EXERCISE DETAILS:
In the listing below, how many lines contain the string "estimated"? Answer with the number only.

RECORDS SUPPLIED:
Values estimated by a neural network for known or invented materials:

With ML-r2SCAN, we obtain for the zinc sulfide (110)/zirconium nitride interface a specific interfacial energy of 0.98 J m⁻².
Estimates, from a fitted model

Columns: ML-estimated longitudinal sound velocity v_L [m/s]; ML-estimated enthalpy of formation [eV/atom]; ML-estimated Young modulus [GPa]
Mg-Sc-Ir compound Mg0.38Sc0.62Ir2 is 4791, -0.57, 237
chromium sulfide (Cr3S) is 6098, -0.38, 197
potassium gadolinium hydride (KGdH4) is 4100, -0.52, 48.8
AuSiTb is 4218, -0.84, 133
LaSb0.7Bi0.3Te is 3726, -1.38, 80
Pt0.02V0.98Pd3 is 5104, -0.17, 212
ytterbium iridium boride (Yb2Ir15B9) (Cmce, no. 64) is 4904, -0.39, 259
lutetium nickel cobalt antimonide (LuNi0.81Co0.19Sb) is 4446, -0.87, 150
NiTe4H2Pb6O20 is 3899, -1.24, 84
neodymium technetium oxide (Nd3TcO8) is 5397, -3.05, 146
Zr-Mn-Au compound ZrMn5Au3 (P2_1/m, no. 11) is 4161, -0.27, 140
potassium gold europium sulfide (K2AuEuS4) is 3240, -1.27, 36.1
EuCd2Hg2Pd2Se7 is 3226, -0.68, 47.2
K3DyMn4AgP5 is 4633, -0.71, 74
Ti2SeO is 6151, -1.94, 177
Yb2GeO4 is 5069, -3.05, 139
InAs0.09P0.91 is 4791, -0.35, 83
zirconium silicide (Zr3Si) is 5606, -0.63, 166
Sr2GeH2O5 is 5005, -2.35, 80
LuNi0.99SbIr0.01 is 4452, -0.93, 151
Sr3Ir2S5O21 is 4277, -1.91, 66
KCd7Sb2P3 is 3400, -0.23, 44.2
YSbAu is 3814, -0.88, 104
Pt-Pd compound Pt0.9Pd0.1 is 4100, 0.01, 176
Hf3GeC2 (P6_3/mmc, no. 194) is 5426, -1.01, 305
La0.92Ni4Sb11.01Sn0.99 is 4302, -0.32, 117
Mg3As2Te6 is 3144, -0.55, 40.8
ClC5BrO5 is 3052, -0.47, 14.4
Ni-Cr compound Ni0.9Cr0.1 is 5901, -0.01, 236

SOLUTION TO THIS EXERCISE:
2